→ **What is required**
What you return should be exactly the lines from the one containing "monolayer BiOI on" down to the final line of the listing, with nothing else.

→ **Dataset excerpt**
- Opening Delimiter -
Cr1 Cu2 Li2 O6 (C2/m); ML-r2SCAN meta-GGA; incompressibility 92 GPa
In2WPd9 (P4/mmm); ML-r2SCAN meta-GGA; predicted band gap 0.00 eV
monolayer BiOI on Td-WTe2; ML-r2SCAN+rVV10 with HSE06 band edges (remark: this method failed a lab check); φ_Bn -0.10 eV
rhombohedral trinickel diselenide (01-12) deposited on trigonal silicon nitride (10-10); ML-r2SCAN+rVV10 with HSE06 band edges (remark: this method failed a lab check); φ_Bn 4.49 eV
- Closing Delimiter -
→ **Answer for this exercise**
monolayer BiOI on Td-WTe2; ML-r2SCAN+rVV10 with HSE06 band edges (remark: this method failed a lab check); φ_Bn -0.10 eV
rhombohedral trinickel diselenide (01-12) deposited on trigonal silicon nitride (10-10); ML-r2SCAN+rVV10 with HSE06 band edges (remark: this method failed a lab check); φ_Bn 4.49 eV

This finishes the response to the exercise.